## Task statement
Using the data below, output the first line and every line after it up to and including the line containing "beta-silicon nitride, C", exactly as written and with nothing added.

## Extracted records
Simulation summary

zincblende GeSi [F-43m], Ni substitutional on Si (Ni_Si) / DD-RSH-CAM (remark: less sure for a partly filled d or f shell; a charge may not be stable; this method missed its lab check) / (-1/-2) level relative to the valence band maximum 0.84 eV / (-1/-2) level's depth below the conduction band minimum 0.17 eV
beta-silicon nitride, C substitutional on N paired with a B substitutional on Si (C_N–B_Si), charge -1, spin 1/2, on the N site with 3 Si at a mean 1.73 Å, about Cs symmetry, nucleus: Si with 4 N at 1.71 to 1.75 Å, 4.1 Å from the atom with the most spin, mean of 2 alike / hybrid DFT (HSE06) (remark: the isotropic part lacks core polarization) / ²⁹Si principal hyperfine coupling constant (smallest in magnitude) -2.02 MHz / median-magnitude eigenvalue of A(²⁹Si) -2.18 MHz / largest-magnitude principal value of the ²⁹Si hyperfine tensor -3.45 MHz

- (11-20) Al2 C2 Cr3 W1 surface (P3m1), 5.7 Å slab: hybrid DFT (HSE06) net spin moment 0.8 μB/atom
- Sc5SiS5 (C2/m), (100) surface, 5.5 Å film: hybrid DFT (HSE06) calculated band gap E_g 0.0 eV
- La1 Pd6 Y1 (P4/mmm), neutral Y_Pd (next to 8 Pd and 4 Y), 32-atom supercell: DFT (r2SCAN) density of electronic states g(E) within roughly 0.4 eV on either side of the Fermi level 0.234 states/eV per atom
- Al1 Ba1 Ir1 O6 (P312): DFT-PBEsol elastic stiffness c44 32.59 GPa, VRH Poisson's ratio 0.330, polycrystalline P-wave velocity 4.943 km/s, transverse elastic wave velocity in the polycrystal 2.489 km/s, Debye temperature (elastic) 343.7 K
- In4GeS3 (I4/mmm), (100) surface, 13.9 Å film: HISS (remark: doubtful: it includes the strain energy of another functional's geometry) γ_surf 0.3 J/m²
- CuC4N2H4Cl2 (C2/m), freestanding sheet, 3-layer: rVV10 valence band maximum below the vacuum level 5.8 eV
- (100) Al3 Ta2 surface (Fdd2), 6.8 Å slab: DFT (LDA) density of electronic states g(E) within roughly 0.2 eV on either side of the Fermi level 0.531 states/eV per atom
- Cr1 S2 (R3m), freestanding sheet, thickness 1 layer: HISS valence band maximum below the vacuum level 6.5 eV
- Ga1 Rh8 Y3 (Cm), neutral V_Rh (site 1 of 4), 36-atom cell, chemical potentials of the pure elements: PET-OMAD-S (machine-learned potential) defect formation enthalpy ΔH_f 1.4 eV
- (10-10) In2 O1 Ti6 surface (P-3m1), 5.1 Å slab: DFT-PBEsol density of electronic states g(E) within roughly 0.2 eV on either side of the Fermi level 1.602 states/eV per atom
- Ga3 In1 P3 Sb1 (Pm): GAM Debye temperature (elastic) 331.6 K
- C7 Hf3 Nb3 Ti1 (Cm), neutral C_i, 42-atom cell, chemical potentials of the pure elements: PET-OMAD-S (machine-learned potential) defect formation enthalpy ΔH_f 2.9 eV
- (100) Cd5 S3 Se1 Te1 surface (Imm2), 6.4 Å slab: hybrid DFT (HSE06) average nearest-neighbor distance ⟨d_NN⟩ 2.542 angstrom, slab thickness d between the centres of the outermost atoms 5.025 angstrom, smallest interatomic separation 2.480 angstrom
- HfPtNiZn (I-4m2): DFT (r2SCAN) E_form -0.7 eV per atom
- 4Ha-NbSe2, W_Nb (site 3 of 3), 1/12 substitution: optPBE-vdW substitution energy E_sub 1.1 eV
- RuH (Fm-3m), (110) surface, 5.6 Å film: hybrid DFT (HSE06) (remark: doubtful: it includes the strain energy of another functional's geometry) γ_surf 2.5 J/m²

## Answer to this task
Simulation summary

zincblende GeSi [F-43m], Ni substitutional on Si (Ni_Si) / DD-RSH-CAM (remark: less sure for a partly filled d or f shell; a charge may not be stable; this method missed its lab check) / (-1/-2) level relative to the valence band maximum 0.84 eV / (-1/-2) level's depth below the conduction band minimum 0.17 eV
beta-silicon nitride, C substitutional on N paired with a B substitutional on Si (C_N–B_Si), charge -1, spin 1/2, on the N site with 3 Si at a mean 1.73 Å, about Cs symmetry, nucleus: Si with 4 N at 1.71 to 1.75 Å, 4.1 Å from the atom with the most spin, mean of 2 alike / hybrid DFT (HSE06) (remark: the isotropic part lacks core polarization) / ²⁹Si principal hyperfine coupling constant (smallest in magnitude) -2.02 MHz / median-magnitude eigenvalue of A(²⁹Si) -2.18 MHz / largest-magnitude principal value of the ²⁹Si hyperfine tensor -3.45 MHz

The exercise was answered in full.